TASK INSTRUCTIONS: Print, from the listing below, the lines starting at the line containing "trigonal RbLaSnBr6 (P312, no." and ending at the line containing "Within HSEsol, TiZn2Si", exactly as they stand, and print nothing else.

SUPPLIED RECORDS:
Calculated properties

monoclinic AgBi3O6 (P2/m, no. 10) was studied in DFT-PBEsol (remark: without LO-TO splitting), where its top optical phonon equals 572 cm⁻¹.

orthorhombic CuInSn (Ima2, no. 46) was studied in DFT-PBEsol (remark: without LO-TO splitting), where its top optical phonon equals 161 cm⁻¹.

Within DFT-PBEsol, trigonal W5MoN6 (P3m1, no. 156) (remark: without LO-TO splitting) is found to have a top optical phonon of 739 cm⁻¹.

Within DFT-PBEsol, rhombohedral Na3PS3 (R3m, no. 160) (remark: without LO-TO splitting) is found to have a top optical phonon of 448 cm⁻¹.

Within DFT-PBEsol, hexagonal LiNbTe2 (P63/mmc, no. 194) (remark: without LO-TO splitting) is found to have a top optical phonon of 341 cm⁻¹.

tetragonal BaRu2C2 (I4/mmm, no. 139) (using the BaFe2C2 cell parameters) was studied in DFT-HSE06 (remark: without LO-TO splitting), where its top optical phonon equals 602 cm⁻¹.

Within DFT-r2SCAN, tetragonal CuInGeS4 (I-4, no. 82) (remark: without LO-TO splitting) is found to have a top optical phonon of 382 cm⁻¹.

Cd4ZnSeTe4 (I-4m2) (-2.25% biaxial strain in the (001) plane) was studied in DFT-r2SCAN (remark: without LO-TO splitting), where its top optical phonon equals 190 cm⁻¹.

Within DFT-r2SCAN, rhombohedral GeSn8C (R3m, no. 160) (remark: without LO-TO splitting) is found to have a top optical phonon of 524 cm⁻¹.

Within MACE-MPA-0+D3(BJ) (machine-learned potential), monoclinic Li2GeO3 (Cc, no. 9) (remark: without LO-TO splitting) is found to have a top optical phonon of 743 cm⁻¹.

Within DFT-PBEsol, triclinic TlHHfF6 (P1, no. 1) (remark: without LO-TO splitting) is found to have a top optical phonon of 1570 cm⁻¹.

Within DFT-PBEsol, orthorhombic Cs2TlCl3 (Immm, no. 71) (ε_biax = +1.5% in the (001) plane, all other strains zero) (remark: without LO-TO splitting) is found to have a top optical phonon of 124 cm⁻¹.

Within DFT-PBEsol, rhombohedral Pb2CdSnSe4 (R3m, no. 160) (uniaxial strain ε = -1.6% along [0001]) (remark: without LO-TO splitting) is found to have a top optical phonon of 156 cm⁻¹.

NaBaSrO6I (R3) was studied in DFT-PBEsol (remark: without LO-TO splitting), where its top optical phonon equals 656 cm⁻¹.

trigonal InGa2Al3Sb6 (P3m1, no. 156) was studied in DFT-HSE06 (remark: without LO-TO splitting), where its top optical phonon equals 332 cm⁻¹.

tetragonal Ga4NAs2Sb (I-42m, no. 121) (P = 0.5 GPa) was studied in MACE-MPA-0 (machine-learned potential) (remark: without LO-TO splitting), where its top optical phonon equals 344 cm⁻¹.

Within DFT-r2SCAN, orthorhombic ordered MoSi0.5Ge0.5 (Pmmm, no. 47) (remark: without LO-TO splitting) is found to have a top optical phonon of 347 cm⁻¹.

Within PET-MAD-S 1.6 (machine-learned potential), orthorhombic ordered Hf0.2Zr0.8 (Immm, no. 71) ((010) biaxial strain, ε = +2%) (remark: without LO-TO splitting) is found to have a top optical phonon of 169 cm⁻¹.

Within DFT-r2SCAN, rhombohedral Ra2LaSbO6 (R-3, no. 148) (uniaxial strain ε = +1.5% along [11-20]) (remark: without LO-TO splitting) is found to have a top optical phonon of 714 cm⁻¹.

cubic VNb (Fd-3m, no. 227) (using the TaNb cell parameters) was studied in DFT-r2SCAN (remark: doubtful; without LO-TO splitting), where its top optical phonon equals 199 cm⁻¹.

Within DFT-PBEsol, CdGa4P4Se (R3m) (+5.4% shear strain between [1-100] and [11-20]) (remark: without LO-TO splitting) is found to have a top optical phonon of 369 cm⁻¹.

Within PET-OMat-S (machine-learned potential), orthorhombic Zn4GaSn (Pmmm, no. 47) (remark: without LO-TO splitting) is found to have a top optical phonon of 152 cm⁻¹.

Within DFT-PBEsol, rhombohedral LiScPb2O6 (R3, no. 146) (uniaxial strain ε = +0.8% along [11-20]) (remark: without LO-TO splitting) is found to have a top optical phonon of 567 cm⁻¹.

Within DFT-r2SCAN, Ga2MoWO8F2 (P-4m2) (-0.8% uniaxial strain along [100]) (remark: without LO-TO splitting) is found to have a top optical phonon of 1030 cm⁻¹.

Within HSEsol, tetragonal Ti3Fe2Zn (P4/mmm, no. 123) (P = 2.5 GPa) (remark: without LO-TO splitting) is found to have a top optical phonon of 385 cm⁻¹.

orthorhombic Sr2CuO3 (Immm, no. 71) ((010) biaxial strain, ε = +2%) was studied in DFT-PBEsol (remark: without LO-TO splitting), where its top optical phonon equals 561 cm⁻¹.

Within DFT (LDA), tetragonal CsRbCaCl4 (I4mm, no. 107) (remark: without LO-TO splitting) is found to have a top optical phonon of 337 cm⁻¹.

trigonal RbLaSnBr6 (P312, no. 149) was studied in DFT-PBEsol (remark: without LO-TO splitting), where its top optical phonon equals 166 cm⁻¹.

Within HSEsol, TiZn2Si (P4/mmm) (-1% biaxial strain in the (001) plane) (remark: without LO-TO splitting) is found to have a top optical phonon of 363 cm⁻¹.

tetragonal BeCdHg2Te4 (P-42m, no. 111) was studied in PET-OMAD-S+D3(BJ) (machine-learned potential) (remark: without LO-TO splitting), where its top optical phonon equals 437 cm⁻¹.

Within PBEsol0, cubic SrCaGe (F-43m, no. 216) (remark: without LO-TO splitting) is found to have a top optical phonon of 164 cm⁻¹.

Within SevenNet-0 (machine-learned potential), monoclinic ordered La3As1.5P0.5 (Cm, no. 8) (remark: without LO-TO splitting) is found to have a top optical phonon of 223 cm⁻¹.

* * *

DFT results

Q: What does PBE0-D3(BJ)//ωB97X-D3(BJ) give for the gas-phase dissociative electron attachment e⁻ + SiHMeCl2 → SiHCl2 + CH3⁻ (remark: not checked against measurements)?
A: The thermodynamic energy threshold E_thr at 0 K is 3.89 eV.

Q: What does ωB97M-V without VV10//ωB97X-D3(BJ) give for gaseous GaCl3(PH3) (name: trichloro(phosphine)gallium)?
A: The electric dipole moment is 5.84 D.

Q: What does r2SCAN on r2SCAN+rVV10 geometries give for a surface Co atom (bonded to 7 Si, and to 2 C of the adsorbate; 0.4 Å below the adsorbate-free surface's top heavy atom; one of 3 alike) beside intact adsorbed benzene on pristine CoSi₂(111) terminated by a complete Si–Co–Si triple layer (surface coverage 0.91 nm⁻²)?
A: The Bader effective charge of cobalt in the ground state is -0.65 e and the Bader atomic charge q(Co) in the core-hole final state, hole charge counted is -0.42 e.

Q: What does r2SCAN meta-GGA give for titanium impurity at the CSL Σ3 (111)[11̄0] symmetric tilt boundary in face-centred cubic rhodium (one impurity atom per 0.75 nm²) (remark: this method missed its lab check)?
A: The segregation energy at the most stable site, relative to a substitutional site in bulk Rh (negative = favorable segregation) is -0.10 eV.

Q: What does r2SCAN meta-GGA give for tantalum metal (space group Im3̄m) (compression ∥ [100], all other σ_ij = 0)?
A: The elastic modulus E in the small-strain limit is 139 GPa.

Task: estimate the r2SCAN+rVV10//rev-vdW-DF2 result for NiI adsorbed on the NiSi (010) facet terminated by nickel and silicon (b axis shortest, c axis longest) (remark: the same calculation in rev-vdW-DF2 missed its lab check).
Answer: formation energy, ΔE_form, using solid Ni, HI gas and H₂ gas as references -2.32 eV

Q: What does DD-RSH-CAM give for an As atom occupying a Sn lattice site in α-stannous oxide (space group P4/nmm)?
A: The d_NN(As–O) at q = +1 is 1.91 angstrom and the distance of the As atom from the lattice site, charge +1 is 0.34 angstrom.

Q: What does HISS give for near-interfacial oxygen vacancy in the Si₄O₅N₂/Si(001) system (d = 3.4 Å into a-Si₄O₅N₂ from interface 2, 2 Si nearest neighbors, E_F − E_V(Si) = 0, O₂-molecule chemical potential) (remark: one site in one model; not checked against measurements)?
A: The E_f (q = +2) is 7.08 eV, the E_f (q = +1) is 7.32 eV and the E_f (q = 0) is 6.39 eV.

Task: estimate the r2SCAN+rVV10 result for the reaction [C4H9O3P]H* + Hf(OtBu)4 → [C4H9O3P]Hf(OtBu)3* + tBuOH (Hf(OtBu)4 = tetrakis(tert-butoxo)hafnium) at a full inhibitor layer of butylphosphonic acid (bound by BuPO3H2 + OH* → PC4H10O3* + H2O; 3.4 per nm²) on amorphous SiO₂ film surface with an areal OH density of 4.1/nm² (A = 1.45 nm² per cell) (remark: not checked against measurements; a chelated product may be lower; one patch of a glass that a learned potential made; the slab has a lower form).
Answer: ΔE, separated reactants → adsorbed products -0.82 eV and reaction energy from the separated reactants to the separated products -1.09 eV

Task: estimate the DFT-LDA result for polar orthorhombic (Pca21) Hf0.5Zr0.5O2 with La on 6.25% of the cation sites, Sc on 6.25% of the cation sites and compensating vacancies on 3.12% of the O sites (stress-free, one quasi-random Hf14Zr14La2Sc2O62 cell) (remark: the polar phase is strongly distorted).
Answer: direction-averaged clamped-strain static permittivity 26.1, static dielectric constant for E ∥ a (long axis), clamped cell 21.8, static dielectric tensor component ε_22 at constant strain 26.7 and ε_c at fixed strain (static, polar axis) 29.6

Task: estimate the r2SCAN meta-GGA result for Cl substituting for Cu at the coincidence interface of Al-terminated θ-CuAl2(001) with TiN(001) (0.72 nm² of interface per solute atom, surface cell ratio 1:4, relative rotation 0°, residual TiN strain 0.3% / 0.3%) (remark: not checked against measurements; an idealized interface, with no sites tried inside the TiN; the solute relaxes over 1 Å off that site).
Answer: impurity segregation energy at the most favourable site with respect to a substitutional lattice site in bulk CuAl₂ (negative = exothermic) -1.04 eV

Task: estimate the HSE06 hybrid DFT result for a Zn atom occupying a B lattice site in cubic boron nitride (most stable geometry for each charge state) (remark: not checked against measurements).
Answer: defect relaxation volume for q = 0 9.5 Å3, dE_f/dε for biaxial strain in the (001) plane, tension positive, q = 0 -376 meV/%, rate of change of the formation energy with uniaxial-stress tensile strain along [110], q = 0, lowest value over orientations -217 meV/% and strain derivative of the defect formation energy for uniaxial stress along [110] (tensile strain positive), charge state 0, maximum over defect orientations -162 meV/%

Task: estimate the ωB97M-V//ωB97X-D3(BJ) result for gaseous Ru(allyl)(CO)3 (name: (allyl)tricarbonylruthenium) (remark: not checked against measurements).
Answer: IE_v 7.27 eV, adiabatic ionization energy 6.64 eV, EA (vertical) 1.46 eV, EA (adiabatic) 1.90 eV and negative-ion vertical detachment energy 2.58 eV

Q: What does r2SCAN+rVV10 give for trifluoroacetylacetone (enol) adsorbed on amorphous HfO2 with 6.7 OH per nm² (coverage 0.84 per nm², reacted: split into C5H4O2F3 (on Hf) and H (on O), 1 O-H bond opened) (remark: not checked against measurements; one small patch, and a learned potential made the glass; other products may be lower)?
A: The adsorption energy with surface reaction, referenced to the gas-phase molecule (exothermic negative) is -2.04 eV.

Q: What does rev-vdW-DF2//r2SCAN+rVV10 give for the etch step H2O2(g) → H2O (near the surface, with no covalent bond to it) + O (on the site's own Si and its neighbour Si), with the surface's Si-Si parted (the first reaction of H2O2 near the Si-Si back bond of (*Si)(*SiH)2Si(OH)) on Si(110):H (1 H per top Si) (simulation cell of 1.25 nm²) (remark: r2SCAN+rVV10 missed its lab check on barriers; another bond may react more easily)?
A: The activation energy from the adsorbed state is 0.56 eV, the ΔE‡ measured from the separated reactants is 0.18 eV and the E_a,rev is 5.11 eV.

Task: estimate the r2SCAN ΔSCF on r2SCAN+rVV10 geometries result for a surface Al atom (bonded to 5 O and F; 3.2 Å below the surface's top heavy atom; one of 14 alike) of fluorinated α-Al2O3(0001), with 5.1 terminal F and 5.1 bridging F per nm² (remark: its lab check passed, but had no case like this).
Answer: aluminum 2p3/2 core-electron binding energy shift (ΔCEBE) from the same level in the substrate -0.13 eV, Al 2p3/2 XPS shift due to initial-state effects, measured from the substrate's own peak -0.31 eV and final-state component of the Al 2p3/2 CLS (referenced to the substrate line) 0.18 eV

...

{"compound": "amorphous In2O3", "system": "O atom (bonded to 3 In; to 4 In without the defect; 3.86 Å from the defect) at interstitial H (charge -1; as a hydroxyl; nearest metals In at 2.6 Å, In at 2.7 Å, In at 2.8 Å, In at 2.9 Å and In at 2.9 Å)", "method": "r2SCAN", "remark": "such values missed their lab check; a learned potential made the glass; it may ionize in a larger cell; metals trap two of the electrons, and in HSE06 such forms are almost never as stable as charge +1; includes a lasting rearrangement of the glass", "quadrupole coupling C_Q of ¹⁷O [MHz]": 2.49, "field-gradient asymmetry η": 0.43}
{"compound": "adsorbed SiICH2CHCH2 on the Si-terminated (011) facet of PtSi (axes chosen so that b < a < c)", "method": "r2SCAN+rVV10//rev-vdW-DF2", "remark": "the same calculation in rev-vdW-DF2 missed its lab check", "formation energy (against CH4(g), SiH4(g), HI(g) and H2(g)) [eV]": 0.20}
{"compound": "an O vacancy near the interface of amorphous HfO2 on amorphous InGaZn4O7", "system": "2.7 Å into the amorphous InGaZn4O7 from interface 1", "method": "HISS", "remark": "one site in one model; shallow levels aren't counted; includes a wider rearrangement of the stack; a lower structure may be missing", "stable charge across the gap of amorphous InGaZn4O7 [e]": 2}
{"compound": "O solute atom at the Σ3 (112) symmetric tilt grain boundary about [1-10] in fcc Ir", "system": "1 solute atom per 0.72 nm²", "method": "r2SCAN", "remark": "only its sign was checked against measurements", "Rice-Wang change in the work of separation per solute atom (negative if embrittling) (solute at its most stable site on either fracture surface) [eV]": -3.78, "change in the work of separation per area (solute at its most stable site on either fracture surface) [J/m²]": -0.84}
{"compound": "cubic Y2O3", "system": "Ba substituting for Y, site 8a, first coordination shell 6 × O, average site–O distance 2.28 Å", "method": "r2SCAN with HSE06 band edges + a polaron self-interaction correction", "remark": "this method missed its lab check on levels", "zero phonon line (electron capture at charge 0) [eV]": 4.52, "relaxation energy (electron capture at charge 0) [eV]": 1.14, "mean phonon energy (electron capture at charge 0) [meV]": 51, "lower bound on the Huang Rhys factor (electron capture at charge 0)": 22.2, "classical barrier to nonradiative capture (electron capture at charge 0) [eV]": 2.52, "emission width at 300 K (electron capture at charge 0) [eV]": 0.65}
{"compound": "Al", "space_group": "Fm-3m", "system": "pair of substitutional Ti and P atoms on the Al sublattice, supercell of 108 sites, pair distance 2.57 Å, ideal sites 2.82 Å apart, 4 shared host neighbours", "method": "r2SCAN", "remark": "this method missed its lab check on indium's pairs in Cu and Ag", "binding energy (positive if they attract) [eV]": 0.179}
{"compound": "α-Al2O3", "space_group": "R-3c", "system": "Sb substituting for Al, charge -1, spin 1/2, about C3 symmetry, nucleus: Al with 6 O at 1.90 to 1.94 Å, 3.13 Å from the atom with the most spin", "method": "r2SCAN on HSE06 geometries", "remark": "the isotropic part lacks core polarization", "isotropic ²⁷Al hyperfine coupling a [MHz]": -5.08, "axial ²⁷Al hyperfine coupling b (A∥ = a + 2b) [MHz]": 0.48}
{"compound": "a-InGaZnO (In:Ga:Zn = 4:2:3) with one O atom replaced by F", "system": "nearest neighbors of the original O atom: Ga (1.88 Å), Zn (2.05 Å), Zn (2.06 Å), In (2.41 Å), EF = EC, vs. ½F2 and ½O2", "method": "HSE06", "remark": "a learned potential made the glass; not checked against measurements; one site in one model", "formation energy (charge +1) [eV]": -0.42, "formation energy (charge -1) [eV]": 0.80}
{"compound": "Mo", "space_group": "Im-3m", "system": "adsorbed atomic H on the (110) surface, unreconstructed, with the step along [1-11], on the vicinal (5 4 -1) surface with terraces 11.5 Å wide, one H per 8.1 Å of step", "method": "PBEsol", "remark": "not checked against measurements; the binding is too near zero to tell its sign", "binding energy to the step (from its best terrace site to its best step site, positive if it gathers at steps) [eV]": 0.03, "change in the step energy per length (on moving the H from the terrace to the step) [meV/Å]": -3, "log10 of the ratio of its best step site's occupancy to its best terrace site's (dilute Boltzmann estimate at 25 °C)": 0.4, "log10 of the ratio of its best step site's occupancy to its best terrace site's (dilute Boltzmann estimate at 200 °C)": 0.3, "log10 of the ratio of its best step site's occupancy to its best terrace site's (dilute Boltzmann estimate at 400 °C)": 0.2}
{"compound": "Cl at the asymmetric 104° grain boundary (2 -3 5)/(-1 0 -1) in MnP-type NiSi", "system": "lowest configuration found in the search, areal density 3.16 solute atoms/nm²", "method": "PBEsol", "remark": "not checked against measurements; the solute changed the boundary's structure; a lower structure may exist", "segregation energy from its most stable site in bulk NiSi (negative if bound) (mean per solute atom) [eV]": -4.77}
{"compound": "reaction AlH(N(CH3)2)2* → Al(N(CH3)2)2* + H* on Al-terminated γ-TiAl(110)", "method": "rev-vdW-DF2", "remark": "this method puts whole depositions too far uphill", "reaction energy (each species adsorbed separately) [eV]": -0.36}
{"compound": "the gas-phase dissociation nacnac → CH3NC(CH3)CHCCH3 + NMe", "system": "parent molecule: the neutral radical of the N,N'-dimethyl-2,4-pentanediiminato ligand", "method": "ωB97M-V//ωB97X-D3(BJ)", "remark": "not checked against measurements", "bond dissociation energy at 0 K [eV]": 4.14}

RESULT:
trigonal RbLaSnBr6 (P312, no. 149) was studied in DFT-PBEsol (remark: without LO-TO splitting), where its top optical phonon equals 166 cm⁻¹.

Within HSEsol, TiZn2Si (P4/mmm) (-1% biaxial strain in the (001) plane) (remark: without LO-TO splitting) is found to have a top optical phonon of 363 cm⁻¹.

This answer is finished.